* What is required: Using the entries below, write out the line with "transition level below conduction band (+1/0): 1.05", the line with "0.386 states/eV per atom \\", and every line in between, exactly as each is written.

* Recorded data:

First-principles data

## Bi2O2S3Sr2 (C2/m, no. 12), hole self-trapping
r2SCAN meta-GGA results
remark: no self-trapped carrier was found
trapping energy: 0.00 eV

## AlLa9Sn2 (P4/mmm, no. 123), (101) facet, outermost layer 2 La, subsurface LaSn, 2 La and LaSn
r2SCAN meta-GGA results
work function: 2.62 eV

## IrTa2Te6 (C2/m, no. 12)
r²SCAN+rVV10 results
layer thickness between outermost nuclei: 4.08 Å
layer spacing in the crystal: 6.48 Å
shortest contact between layers: 3.57 Å

## Pb0.756Zn0.244Se (Fm-3m, no. 225), statistically disordered mixed crystal
r²SCAN+rVV10 results
remark: The cell didn't keep the structure that is given, since its atoms moved up to 1.0 Å from their sites, so its values are those of a distorted form
mixing energy: 25.9 meV/atom
interaction parameter: 0.280 eV per shared site
density: 7.59 g/cm³
volume above Vegard's law: 5.5 %

## CaIn2P2 (P63/mmc, no. 194), C dopant on a P site, in the growth that favours it most
r²SCAN with HSE06 band edges results
formation energy with Fermi level at valence band top (charge 0): 2.14 eV
formation energy with Fermi level at valence band top (charge -1): 2.15 eV

## rhombohedral FOSm, S dopant on a F site
r²SCAN with HSE06 band edges results
remark: further charges may be stable; 4f levels left out
transition level above valence band (+3/+1): 1.49 eV
transition level below conduction band (+3/+1): 4.75 eV
transition level above valence band (+1/-1): 2.33 eV
transition level below conduction band (+1/-1): 3.91 eV

## Hf0.375Zr0.625O2 (Pbca, no. 61), statistically disordered mixed crystal
r2SCAN meta-GGA results
mean nearest neighbour distances (Hf–O): 2.15 Å
mean nearest neighbour distances (Zr–O): 2.16 Å

## MgO2Zn (Pmc21, no. 26), native O interstitial, in the growth that favours it most
r²SCAN with HSE06 band edges results
remark: further charges may be stable
formation energy with Fermi level at valence band top (charge +1): 1.76 eV
formation energy with Fermi level at valence band top (charge 0): 2.47 eV
formation energy with Fermi level at valence band top (charge -2): 8.53 eV

## Ta2O5 (Cm), Ti on Ta's site, site 2a at 0.48 0 0.45, in the growth that favours it most
r²SCAN with HSE06 band edges results
formation energy with Fermi level at valence band top (charge +1): 1.39 eV
formation energy with Fermi level at valence band top (charge -1): 2.63 eV
formation energy with Fermi level at valence band top (charge -2): 6.81 eV

## wurtzite OZn (P63mc, no. 186), Sn dopant on a Zn site neighboring a Cu dopant on a Zn site
PBE0 results
transition level above valence band (+2/+1): 2.16 eV

## Hf5Al3N (P63/mcm), dilute Sn solute
r2SCAN meta-GGA results
remark: it replaces Al; with a chemical potential of -0.67 eV for the replaced atom
heat of solution from its element: -0.92 eV

## B5O12Tm3 (Pmna, no. 53), B monovacancy, site 8i at 0.2 0.47 0.15
r²SCAN with HSE06 band edges results
remark: 4f levels left out
transition level above valence band (+2/+1): 0.50 eV
transition level below conduction band (+2/+1): 6.67 eV
transition level above valence band (+1/-1): 1.48 eV
transition level below conduction band (+1/-1): 5.68 eV
transition level above valence band (-1/-2): 2.07 eV
transition level below conduction band (-1/-2): 5.10 eV

## AgF6P (Fm-3m, no. 225), (110) facet, outermost layer 2 F, subsurface AgPF2
r2SCAN meta-GGA results
outer atoms move out from slab middle (F): -0.03 Å

## B1 BaSe, native Se interstitial, in the growth that favours it most
r²SCAN+rVV10 with HSE06 band edges results
formation energy with Fermi level in mid gap: 1.46 eV

## paraelectric hexagonal MnO3Y, (10-10) facet, outermost layer MnO2, subsurface Y2O2, from the bulk band edges
r²SCAN+U results
ionization energy: 5.06 eV

## AsBaLi (P-6m2, no. 187), Ge dopant on an As site
HSE06 hybrid DFT results
transition level above valence band (+2/+1): 0.01 eV
transition level below conduction band (+2/+1): 1.22 eV
transition level above valence band (+1/0): 0.17 eV
transition level below conduction band (+1/0): 1.05 eV
transition level above valence band (0/-1): 0.65 eV
transition level below conduction band (0/-1): 0.58 eV

## AsTa (I41md, no. 109), (101) facet, outermost layer As, subsurface Ta
r2SCAN meta-GGA results
work function: 5.00 eV

## BaLa2O5Pd (P4/mbm, no. 127), (101) facet, outermost layer La, subsurface 2 O
r2SCAN meta-GGA results
outer atoms move out from slab middle (La): -0.11 Å

## Ba3In2O6 (I4/mmm, no. 139), (101) facet, outermost layer InO, subsurface O
r2SCAN meta-GGA results
tensile surface stress averaged over directions: 1.5 N/m

## trigonal Bi2Mg3, Li in an interstitial position
r²SCAN+rVV10 with HSE06 band edges results
transition level above valence band (+1/0): 0.24 eV
transition level below conduction band (+1/0): 0.00 eV

## anti-CdCl2-type Cs2O (R-3m), Cs vacancy
r²SCAN+rVV10 with HSE06 band edges results
emission width at 300 K (electron capture at charge 0): 0.41 eV

## CaO6Y2Zr (R3, no. 146), Y antisite on the Zr site
HSE06 hybrid DFT results
remark: further charges may be stable
transition level above valence band (+1/0): 0.10 eV
transition level below conduction band (+1/0): 6.13 eV
transition level above valence band (0/-1): 0.81 eV
transition level below conduction band (0/-1): 5.42 eV

## monoclinic GaAlO3 (C2/m), Cl on O's site, site 4i at 0.17 0 0.62, in the growth that favours it most
r²SCAN with HSE06 band edges results
remark: further charges may be stable
formation energy with Fermi level in mid gap: 1.25 eV

## SrRhSb (P21/c), (001) surface, ending in Sb over Sr
r²SCAN+rVV10 results
surface energy: 1.20 J/m2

Compound & Space group & System & Method & Remark & Result \\
\hline
Zn$_{2}$AuBaSi(100) surface & #107 & film thickness 8.8 Å & HSE & - & DOS within ~0.2 eV of E$_{F}$ 0.386 states/eV per atom \\
AlNb$_{5}$(010) surface & #65 & film thickness 6.8 Å & GGA-PBEsol & - & DOS within ~0.2 eV of E$_{F}$ 1.510 states/eV per atom \\
BiSnAuNi & #156 & - & HISS & - & DOS within ~0.2 eV of E$_{F}$ 0.336 states/eV per atom; Fermi-surface average of v$_{F}$ 10.33 10⁵ m/s \\
ZnAg$_{4}$Ca$_{5}$ & - & thin (101)-oriented layer, film thickness ~7 Å, {510}-oriented with respect to the parent cubic axes, Cu in place of the outermost Ag & HSE & - & DOS within ~0.2 eV of E$_{F}$ 0.449 states/eV per atom \\
Pb2CGe & R3m & - & GGA-PBEsol & - & DOS within ~0.2 eV of E$_{F}$ 0.262 states/eV per atom; Fermi-surface average of v$_{F}$ 5.629 10⁵ m/s \\
ZnAg$_{2}$F$_{5}$(010) surface & #63 & film thickness 10.8 Å & HISS & - & DOS within ~0.2 eV of E$_{F}$ 0.337 states/eV per atom \\
SrNi2Si & Pmmn & - & LDA & - & DOS within ~0.2 eV of E$_{F}$ 0.405 states/eV per atom \\
PtNb$_{2}$(101) surface & #140 & film thickness 6.0 Å & r²SCAN & - & DOS within ~0.2 eV of E$_{F}$ 1.074 states/eV per atom \\
Fe2Co3Ni4 & C2/m & (001) surface, 10.5 Å film & r²SCAN & - & DOS within ~0.2 eV of E$_{F}$ 0.692 states/eV per atom; spin polarisation of the electronic states near the Fermi level -68.27 %; largest local magnetic moment (spin contribution) 3.220 μB \\
Mo$_{4}$W$_{2}$Nb & #69 & - & r²SCAN+SOC & - & DOS within ~0.2 eV of E$_{F}$ 0.434 states/eV per atom \\
BaPt$_{2}$GeBi & #11 & - & r²SCAN+SOC & - & DOS within ~0.2 eV of E$_{F}$ 0.331 states/eV per atom \\
SrCuGe & P63/mmc & - & LDA & - & DOS within ~0.2 eV of E$_{F}$ 0.803 states/eV per atom \\
ZnPt$_{2}$Sc(110) surface & #123 & film thickness 9.3 Å & vdW-DF & - & DOS within ~0.2 eV of E$_{F}$ 0.396 states/eV per atom \\
Sn$_{2}$Rh$_{2}$Sr(100) surface & #139 & film thickness 4.4 Å & HSE & doubtful & DOS within ~0.2 eV of E$_{F}$ 0.540 states/eV per atom \\
IrY$_{2}$Ge & - & thin (010)-oriented layer, with a thickness of about 8 Å, orientation given in the ordered crystal's own axes & MVS & - & DOS within ~0.2 eV of E$_{F}$ 0.574 states/eV per atom \\
Al$_{4}$NiPtIr$_{2}$ & #99 & - & GGA-PBEsol & - & DOS within ~0.2 eV of E$_{F}$ 0.265 states/eV per atom; polycrystalline shear modulus in the Voigt-Reuss-Hill approximation 85.54 GPa; Hill-averaged Young's modulus 226.6 GPa; elastic stiffness constant C$_{11}$ 324.1 GPa; elastic stiffness constant C$_{12}$ 146.0 GPa; elastic stiffness constant C$_{13}$ 188.7 GPa \\
NbS2 & R3m & sheet, 1 layer & GGA-PBEsol & - & DOS within ~0.2 eV of E$_{F}$ 0.638 states/eV per atom \\
Sc6Au5Ga & Cmmm & (010) surface, 7.1 Å film & r²SCAN+SOC & doubtful & DOS within ~0.2 eV of E$_{F}$ 0.776 states/eV per atom \\
güggenite (Cu$_{2}$MgO$_{3}$) & - & (010)-oriented surface, film thickness 18.7 Å & LDA+U & - & DOS within ~0.2 eV of E$_{F}$ 0.435 states/eV per atom \\
Al$_{3}$FeZr$_{3}$Si$_{2}$(10$\bar{1}$0) surface & #189 & film thickness 11.4 Å & HSE & - & DOS within ~0.2 eV of E$_{F}$ 0.222 states/eV per atom \\
HfNi$_{2}$Ge$_{2}$ & #139 & - & WC & - & DOS within ~0.2 eV of E$_{F}$ 0.569 states/eV per atom \\
In$_{5}$N$_{4}$P & #160 & - & OFR2 & - & DOS within ~0.2 eV of E$_{F}$ 0.064 states/eV per atom \\
Fe$_{4}$Mo(001) surface & #139 & film thickness 14.5 Å & WC & - & DOS within ~0.2 eV of E$_{F}$ 1.011 states/eV per atom; spin polarisation of the electronic states near the Fermi level -16.97 %; largest local magnetic moment (spin contribution) 3.160 μB \\
In2Te & C2/m & (001) surface, 12.4 Å film & GGA-PBEsol & - & DOS within ~0.2 eV of E$_{F}$ 0.254 states/eV per atom \\
Y2Pt6Si & R-3m & (0001) surface, 11.5 Å film & HSE & - & DOS within ~0.2 eV of E$_{F}$ 0.320 states/eV per atom \\
TaSe2 & Cmce & sheet, 3 layers & HSEsol+SOC & - & DOS within ~0.2 eV of E$_{F}$ 0.507 states/eV per atom \\
Pt$_{2}$Rh$_{5}$(100) surface & #139 & film thickness 4.0 Å & GGA-PBEsol & - & DOS within ~0.2 eV of E$_{F}$ 2.399 states/eV per atom \\
Fe6Co & I4/mmm & (110) surface, 4.0 Å film & GGA-PBEsol & - & DOS within ~0.2 eV of E$_{F}$ 1.140 states/eV per atom; spin polarisation of the electronic states near the Fermi level -47.95 %; largest local magnetic moment (spin contribution) 2.681 μB \\
Ag$_{8}$AuPt$_{2}$(001) surface & #12 & film thickness 6.1 Å & HSEsol & - & DOS within ~0.2 eV of E$_{F}$ 0.242 states/eV per atom \\
Co2PtPd & P4/nmm & (100) surface, 8.0 Å film & r²SCAN & - & DOS within ~0.2 eV of E$_{F}$ 0.913 states/eV per atom; spin polarisation of the electronic states near the Fermi level -63.71 %; largest local magnetic moment (spin contribution) 2.206 μB \\
ZnRh$_{3}$Nb$_{2}$(110) surface & #123 & film thickness 6.1 Å & HSE & - & DOS within ~0.2 eV of E$_{F}$ 0.595 states/eV per atom \\
FeCoNi3 & Cmcm & (001) surface, 6.9 Å film & BEEF-vdW & - & DOS within ~0.2 eV of E$_{F}$ 1.049 states/eV per atom; spin polarisation of the electronic states near the Fermi level -68.08 %; largest local magnetic moment (spin contribution) 2.985 μB \\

* Answer section:
transition level below conduction band (+1/0): 1.05 eV
transition level above valence band (0/-1): 0.65 eV
transition level below conduction band (0/-1): 0.58 eV

## AsTa (I41md, no. 109), (101) facet, outermost layer As, subsurface Ta
r2SCAN meta-GGA results
work function: 5.00 eV

## BaLa2O5Pd (P4/mbm, no. 127), (101) facet, outermost layer La, subsurface 2 O
r2SCAN meta-GGA results
outer atoms move out from slab middle (La): -0.11 Å

## Ba3In2O6 (I4/mmm, no. 139), (101) facet, outermost layer InO, subsurface O
r2SCAN meta-GGA results
tensile surface stress averaged over directions: 1.5 N/m

## trigonal Bi2Mg3, Li in an interstitial position
r²SCAN+rVV10 with HSE06 band edges results
transition level above valence band (+1/0): 0.24 eV
transition level below conduction band (+1/0): 0.00 eV

## anti-CdCl2-type Cs2O (R-3m), Cs vacancy
r²SCAN+rVV10 with HSE06 band edges results
emission width at 300 K (electron capture at charge 0): 0.41 eV

## CaO6Y2Zr (R3, no. 146), Y antisite on the Zr site
HSE06 hybrid DFT results
remark: further charges may be stable
transition level above valence band (+1/0): 0.10 eV
transition level below conduction band (+1/0): 6.13 eV
transition level above valence band (0/-1): 0.81 eV
transition level below conduction band (0/-1): 5.42 eV

## monoclinic GaAlO3 (C2/m), Cl on O's site, site 4i at 0.17 0 0.62, in the growth that favours it most
r²SCAN with HSE06 band edges results
remark: further charges may be stable
formation energy with Fermi level in mid gap: 1.25 eV

## SrRhSb (P21/c), (001) surface, ending in Sb over Sr
r²SCAN+rVV10 results
surface energy: 1.20 J/m2

Compound & Space group & System & Method & Remark & Result \\
\hline
Zn$_{2}$AuBaSi(100) surface & #107 & film thickness 8.8 Å & HSE & - & DOS within ~0.2 eV of E$_{F}$ 0.386 states/eV per atom \\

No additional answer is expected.